PROBLEM TO WORK ON - Report back every line in the data that includes the string "remark".

::::

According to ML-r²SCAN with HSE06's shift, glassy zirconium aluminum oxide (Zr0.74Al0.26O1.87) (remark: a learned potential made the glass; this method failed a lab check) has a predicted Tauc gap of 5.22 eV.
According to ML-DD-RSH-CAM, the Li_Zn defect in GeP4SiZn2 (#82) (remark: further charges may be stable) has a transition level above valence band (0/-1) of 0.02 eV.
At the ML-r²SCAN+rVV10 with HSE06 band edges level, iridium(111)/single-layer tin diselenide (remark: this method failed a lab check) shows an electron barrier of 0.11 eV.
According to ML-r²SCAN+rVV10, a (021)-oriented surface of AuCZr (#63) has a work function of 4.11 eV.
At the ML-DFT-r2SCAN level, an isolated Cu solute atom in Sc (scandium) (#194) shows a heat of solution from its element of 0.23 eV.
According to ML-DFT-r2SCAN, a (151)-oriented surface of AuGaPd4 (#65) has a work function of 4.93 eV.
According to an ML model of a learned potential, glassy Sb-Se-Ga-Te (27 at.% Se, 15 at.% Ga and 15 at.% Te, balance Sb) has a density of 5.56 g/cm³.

::::

WRITTEN ANSWER -
According to ML-r²SCAN with HSE06's shift, glassy zirconium aluminum oxide (Zr0.74Al0.26O1.87) (remark: a learned potential made the glass; this method failed a lab check) has a predicted Tauc gap of 5.22 eV.
According to ML-DD-RSH-CAM, the Li_Zn defect in GeP4SiZn2 (#82) (remark: further charges may be stable) has a transition level above valence band (0/-1) of 0.02 eV.
At the ML-r²SCAN+rVV10 with HSE06 band edges level, iridium(111)/single-layer tin diselenide (remark: this method failed a lab check) shows an electron barrier of 0.11 eV.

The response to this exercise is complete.